▶ [ABOUT THIS EXERCISE]: Tally the lines below that contain the word "atoms", then give the tally and nothing more.

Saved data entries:
============

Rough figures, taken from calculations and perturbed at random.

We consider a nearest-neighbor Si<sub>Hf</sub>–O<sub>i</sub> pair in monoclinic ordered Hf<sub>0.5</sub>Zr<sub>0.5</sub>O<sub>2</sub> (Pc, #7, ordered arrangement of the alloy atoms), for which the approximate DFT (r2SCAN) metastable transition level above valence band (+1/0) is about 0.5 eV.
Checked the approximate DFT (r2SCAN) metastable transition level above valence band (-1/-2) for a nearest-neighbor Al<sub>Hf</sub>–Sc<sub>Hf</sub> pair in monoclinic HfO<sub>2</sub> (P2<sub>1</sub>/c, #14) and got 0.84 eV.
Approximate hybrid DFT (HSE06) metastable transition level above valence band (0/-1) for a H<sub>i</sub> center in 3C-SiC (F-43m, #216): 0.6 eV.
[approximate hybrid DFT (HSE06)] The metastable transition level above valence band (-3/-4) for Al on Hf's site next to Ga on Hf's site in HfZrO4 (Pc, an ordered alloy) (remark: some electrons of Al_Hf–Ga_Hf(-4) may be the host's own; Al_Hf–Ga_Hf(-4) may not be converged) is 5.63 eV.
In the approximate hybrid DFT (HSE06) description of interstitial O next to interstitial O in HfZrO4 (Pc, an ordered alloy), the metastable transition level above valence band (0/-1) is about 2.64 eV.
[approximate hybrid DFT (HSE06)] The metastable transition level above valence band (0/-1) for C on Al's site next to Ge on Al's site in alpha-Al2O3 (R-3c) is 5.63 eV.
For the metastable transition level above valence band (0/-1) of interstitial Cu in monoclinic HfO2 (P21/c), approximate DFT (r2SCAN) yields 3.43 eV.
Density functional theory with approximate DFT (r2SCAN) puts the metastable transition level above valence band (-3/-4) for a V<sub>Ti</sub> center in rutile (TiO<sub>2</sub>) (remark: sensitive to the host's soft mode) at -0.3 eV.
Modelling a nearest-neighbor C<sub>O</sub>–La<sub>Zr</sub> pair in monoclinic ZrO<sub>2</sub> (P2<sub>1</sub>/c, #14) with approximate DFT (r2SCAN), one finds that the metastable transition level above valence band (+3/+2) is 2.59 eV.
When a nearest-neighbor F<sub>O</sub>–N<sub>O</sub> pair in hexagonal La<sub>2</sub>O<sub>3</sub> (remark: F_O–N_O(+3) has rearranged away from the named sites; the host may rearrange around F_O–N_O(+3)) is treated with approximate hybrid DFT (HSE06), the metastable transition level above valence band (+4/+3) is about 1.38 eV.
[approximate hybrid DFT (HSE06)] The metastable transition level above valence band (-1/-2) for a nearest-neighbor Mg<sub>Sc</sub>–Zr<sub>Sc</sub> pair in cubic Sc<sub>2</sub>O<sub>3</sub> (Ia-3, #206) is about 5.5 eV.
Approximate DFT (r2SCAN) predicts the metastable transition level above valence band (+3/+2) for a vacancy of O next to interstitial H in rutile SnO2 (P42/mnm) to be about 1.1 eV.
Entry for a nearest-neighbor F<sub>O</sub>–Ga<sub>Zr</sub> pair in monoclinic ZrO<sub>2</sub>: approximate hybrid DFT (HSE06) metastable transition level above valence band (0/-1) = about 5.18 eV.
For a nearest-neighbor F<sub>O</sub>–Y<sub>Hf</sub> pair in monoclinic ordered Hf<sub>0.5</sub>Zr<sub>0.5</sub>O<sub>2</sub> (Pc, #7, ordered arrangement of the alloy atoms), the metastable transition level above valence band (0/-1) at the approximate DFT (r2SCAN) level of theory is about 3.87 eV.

============

▶ [SOLUTION TO THE EXERCISE]: 2